### [Activity]
Of the entries below, return exactly those lines that fall between the one containing "O 4.089 3.411 27.517" and the one containing "Ga 0.972 2.241 9.761", the two end lines included.
:: Extracted material
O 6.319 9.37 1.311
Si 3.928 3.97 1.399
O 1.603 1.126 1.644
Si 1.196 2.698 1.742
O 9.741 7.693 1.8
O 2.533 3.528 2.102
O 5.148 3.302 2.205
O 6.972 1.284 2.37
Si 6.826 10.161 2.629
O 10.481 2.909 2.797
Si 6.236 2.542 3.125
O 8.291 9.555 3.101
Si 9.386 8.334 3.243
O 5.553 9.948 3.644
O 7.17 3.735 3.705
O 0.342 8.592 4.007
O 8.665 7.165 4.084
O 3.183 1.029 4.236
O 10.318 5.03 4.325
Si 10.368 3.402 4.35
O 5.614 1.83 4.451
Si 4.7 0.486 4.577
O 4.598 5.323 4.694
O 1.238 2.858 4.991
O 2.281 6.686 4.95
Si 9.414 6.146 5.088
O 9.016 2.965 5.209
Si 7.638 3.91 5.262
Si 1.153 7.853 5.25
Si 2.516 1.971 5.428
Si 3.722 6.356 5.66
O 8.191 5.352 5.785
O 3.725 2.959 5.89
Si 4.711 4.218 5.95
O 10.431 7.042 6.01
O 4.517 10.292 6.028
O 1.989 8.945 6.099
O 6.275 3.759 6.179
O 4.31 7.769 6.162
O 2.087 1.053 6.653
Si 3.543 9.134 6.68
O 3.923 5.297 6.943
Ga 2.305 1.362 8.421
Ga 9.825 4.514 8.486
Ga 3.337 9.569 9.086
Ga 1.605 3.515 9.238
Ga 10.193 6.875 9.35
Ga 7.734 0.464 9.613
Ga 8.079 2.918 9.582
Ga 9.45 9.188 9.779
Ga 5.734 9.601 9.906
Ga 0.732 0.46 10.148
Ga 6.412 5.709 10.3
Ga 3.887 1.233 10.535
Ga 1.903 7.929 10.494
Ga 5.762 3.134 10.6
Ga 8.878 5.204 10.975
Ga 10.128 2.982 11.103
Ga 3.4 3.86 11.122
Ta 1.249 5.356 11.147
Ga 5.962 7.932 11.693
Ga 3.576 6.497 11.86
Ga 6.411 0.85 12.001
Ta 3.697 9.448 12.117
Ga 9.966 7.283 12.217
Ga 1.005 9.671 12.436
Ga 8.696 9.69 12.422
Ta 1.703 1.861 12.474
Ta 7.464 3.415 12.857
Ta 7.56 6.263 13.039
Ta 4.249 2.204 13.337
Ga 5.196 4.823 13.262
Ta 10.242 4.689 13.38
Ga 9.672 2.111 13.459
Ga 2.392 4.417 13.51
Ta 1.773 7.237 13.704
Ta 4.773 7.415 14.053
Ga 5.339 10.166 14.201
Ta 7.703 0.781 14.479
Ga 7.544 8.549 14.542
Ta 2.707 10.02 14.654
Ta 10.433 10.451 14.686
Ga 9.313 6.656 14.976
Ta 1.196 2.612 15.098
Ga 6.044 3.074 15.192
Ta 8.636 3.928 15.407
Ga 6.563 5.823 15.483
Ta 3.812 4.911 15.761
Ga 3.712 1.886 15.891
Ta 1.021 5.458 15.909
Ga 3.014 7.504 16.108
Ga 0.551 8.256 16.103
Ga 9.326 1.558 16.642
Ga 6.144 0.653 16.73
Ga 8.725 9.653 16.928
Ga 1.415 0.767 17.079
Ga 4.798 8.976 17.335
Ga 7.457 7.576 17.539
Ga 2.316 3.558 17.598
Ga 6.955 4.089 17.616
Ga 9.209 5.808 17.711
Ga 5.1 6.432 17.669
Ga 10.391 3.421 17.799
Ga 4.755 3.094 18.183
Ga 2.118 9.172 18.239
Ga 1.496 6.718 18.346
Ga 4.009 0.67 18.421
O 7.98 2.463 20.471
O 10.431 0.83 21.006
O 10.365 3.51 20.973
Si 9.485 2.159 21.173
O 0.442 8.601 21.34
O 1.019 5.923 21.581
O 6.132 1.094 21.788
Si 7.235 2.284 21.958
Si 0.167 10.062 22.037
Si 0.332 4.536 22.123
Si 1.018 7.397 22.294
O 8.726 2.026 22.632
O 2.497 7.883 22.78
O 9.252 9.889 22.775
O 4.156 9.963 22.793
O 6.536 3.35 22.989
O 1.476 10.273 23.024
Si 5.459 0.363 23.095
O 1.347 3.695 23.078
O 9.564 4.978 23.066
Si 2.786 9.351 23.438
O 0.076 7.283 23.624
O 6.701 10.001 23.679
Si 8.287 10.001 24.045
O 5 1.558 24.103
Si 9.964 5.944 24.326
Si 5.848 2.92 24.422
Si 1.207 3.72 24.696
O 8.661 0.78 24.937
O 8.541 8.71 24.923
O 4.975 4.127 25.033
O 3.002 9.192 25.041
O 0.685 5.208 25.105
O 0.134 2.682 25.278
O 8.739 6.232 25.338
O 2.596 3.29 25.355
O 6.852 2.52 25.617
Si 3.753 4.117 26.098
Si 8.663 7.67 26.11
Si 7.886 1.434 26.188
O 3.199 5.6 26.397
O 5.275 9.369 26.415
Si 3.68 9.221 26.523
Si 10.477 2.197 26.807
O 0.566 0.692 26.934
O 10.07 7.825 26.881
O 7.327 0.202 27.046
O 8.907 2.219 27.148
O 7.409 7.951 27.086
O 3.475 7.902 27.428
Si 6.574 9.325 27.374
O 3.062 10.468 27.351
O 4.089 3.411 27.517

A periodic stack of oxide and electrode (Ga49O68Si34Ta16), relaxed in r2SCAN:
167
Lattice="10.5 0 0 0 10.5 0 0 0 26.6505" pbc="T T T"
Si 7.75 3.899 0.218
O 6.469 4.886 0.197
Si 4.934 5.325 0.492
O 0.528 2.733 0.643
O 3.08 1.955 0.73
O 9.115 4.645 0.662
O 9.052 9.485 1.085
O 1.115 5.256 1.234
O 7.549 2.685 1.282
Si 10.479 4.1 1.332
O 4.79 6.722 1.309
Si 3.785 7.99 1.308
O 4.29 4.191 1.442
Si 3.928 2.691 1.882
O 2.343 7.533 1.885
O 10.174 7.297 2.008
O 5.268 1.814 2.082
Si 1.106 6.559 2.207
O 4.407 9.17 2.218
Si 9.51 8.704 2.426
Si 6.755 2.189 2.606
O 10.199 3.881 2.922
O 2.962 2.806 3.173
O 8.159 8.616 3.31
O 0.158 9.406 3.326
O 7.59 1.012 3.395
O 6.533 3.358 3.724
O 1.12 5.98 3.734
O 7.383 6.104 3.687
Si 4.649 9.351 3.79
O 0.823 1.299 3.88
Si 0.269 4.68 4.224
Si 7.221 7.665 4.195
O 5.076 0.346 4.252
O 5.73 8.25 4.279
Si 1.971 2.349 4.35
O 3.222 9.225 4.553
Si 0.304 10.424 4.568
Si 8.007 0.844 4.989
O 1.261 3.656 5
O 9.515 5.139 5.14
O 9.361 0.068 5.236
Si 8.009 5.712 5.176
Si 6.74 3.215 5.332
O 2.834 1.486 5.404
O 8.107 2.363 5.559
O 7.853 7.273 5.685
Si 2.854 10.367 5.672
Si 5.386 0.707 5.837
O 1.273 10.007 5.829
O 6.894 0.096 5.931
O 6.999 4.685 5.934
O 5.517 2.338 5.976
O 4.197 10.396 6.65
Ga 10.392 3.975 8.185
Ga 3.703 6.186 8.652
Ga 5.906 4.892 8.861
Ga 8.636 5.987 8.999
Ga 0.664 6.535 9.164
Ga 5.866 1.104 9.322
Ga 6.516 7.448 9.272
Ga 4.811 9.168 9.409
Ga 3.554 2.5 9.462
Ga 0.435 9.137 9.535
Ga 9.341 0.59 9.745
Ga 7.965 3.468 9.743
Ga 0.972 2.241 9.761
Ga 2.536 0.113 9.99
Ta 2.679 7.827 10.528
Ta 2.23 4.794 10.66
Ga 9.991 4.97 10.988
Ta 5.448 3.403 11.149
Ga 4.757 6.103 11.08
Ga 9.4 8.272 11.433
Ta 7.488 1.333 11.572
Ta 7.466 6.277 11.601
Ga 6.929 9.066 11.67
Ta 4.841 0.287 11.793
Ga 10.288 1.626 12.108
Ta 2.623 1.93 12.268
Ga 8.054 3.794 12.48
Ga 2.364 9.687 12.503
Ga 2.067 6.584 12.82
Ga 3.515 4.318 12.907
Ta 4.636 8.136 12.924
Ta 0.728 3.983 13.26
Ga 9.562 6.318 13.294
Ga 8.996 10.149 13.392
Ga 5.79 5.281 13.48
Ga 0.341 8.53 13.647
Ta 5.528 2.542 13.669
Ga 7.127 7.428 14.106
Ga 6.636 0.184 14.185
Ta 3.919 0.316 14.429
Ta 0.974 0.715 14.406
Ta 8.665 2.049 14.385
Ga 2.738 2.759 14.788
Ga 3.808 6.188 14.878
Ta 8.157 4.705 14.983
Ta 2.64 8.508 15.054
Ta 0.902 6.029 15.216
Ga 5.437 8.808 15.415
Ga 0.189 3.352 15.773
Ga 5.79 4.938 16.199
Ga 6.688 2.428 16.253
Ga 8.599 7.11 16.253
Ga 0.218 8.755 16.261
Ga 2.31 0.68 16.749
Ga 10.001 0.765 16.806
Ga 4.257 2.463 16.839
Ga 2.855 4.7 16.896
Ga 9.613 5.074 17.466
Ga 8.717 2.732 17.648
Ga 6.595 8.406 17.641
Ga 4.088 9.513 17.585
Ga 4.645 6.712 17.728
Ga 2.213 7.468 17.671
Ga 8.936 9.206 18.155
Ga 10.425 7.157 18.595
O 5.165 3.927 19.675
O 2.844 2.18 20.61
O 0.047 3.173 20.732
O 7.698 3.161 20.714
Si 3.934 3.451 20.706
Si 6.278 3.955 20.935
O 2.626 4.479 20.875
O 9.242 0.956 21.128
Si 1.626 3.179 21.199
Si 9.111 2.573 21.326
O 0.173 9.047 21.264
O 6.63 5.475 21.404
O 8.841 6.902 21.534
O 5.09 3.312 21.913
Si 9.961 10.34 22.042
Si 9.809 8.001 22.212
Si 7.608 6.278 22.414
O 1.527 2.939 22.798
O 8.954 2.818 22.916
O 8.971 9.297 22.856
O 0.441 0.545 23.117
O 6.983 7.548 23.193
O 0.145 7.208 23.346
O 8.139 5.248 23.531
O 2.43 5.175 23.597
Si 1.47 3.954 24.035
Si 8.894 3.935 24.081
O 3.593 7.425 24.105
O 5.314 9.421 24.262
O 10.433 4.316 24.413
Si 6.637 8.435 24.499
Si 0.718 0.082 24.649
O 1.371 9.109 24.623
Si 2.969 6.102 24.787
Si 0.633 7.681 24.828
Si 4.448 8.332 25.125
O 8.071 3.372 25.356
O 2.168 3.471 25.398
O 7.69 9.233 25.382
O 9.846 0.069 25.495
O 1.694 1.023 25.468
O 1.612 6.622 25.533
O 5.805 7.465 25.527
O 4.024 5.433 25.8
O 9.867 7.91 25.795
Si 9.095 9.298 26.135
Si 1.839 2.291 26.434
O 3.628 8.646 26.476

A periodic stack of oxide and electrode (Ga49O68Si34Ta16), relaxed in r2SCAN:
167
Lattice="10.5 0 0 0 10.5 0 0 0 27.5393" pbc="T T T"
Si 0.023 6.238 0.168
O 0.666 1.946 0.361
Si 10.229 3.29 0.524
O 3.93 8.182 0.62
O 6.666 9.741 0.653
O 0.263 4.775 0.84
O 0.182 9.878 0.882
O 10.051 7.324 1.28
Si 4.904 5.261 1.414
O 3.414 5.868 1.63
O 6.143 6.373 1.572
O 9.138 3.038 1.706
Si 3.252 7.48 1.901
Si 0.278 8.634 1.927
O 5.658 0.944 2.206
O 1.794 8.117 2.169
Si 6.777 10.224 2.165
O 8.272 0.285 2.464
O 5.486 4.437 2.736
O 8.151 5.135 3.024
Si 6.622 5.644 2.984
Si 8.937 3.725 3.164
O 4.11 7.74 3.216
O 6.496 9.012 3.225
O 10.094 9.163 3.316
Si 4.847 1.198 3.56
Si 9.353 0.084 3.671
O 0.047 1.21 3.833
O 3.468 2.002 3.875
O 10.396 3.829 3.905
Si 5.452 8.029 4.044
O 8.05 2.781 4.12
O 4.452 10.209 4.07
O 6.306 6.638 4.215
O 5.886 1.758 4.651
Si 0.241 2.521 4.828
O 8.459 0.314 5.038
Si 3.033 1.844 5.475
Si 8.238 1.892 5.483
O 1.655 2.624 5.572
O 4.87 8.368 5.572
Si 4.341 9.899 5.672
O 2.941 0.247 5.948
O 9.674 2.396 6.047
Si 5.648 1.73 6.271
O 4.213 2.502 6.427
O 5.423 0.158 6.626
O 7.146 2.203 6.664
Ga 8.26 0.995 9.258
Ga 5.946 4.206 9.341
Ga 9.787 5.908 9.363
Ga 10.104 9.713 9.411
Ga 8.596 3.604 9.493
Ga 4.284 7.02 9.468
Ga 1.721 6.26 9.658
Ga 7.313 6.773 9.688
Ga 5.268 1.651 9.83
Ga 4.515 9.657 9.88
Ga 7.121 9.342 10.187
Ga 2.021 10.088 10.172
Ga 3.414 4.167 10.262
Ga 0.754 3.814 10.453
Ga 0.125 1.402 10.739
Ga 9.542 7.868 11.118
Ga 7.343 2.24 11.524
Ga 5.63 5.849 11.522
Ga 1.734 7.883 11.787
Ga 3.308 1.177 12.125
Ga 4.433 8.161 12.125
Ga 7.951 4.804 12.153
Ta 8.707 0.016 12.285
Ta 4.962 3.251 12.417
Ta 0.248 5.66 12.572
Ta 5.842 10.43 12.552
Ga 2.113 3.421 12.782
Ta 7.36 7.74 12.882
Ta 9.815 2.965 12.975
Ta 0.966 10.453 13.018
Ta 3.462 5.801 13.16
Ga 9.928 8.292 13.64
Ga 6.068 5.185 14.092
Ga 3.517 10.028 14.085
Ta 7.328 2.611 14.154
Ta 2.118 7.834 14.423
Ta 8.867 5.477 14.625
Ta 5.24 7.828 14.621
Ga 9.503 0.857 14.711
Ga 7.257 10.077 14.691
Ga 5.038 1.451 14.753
::::
### [Written answer]
O 4.089 3.411 27.517

A periodic stack of oxide and electrode (Ga49O68Si34Ta16), relaxed in r2SCAN:
167
Lattice="10.5 0 0 0 10.5 0 0 0 26.6505" pbc="T T T"
Si 7.75 3.899 0.218
O 6.469 4.886 0.197
Si 4.934 5.325 0.492
O 0.528 2.733 0.643
O 3.08 1.955 0.73
O 9.115 4.645 0.662
O 9.052 9.485 1.085
O 1.115 5.256 1.234
O 7.549 2.685 1.282
Si 10.479 4.1 1.332
O 4.79 6.722 1.309
Si 3.785 7.99 1.308
O 4.29 4.191 1.442
Si 3.928 2.691 1.882
O 2.343 7.533 1.885
O 10.174 7.297 2.008
O 5.268 1.814 2.082
Si 1.106 6.559 2.207
O 4.407 9.17 2.218
Si 9.51 8.704 2.426
Si 6.755 2.189 2.606
O 10.199 3.881 2.922
O 2.962 2.806 3.173
O 8.159 8.616 3.31
O 0.158 9.406 3.326
O 7.59 1.012 3.395
O 6.533 3.358 3.724
O 1.12 5.98 3.734
O 7.383 6.104 3.687
Si 4.649 9.351 3.79
O 0.823 1.299 3.88
Si 0.269 4.68 4.224
Si 7.221 7.665 4.195
O 5.076 0.346 4.252
O 5.73 8.25 4.279
Si 1.971 2.349 4.35
O 3.222 9.225 4.553
Si 0.304 10.424 4.568
Si 8.007 0.844 4.989
O 1.261 3.656 5
O 9.515 5.139 5.14
O 9.361 0.068 5.236
Si 8.009 5.712 5.176
Si 6.74 3.215 5.332
O 2.834 1.486 5.404
O 8.107 2.363 5.559
O 7.853 7.273 5.685
Si 2.854 10.367 5.672
Si 5.386 0.707 5.837
O 1.273 10.007 5.829
O 6.894 0.096 5.931
O 6.999 4.685 5.934
O 5.517 2.338 5.976
O 4.197 10.396 6.65
Ga 10.392 3.975 8.185
Ga 3.703 6.186 8.652
Ga 5.906 4.892 8.861
Ga 8.636 5.987 8.999
Ga 0.664 6.535 9.164
Ga 5.866 1.104 9.322
Ga 6.516 7.448 9.272
Ga 4.811 9.168 9.409
Ga 3.554 2.5 9.462
Ga 0.435 9.137 9.535
Ga 9.341 0.59 9.745
Ga 7.965 3.468 9.743
Ga 0.972 2.241 9.761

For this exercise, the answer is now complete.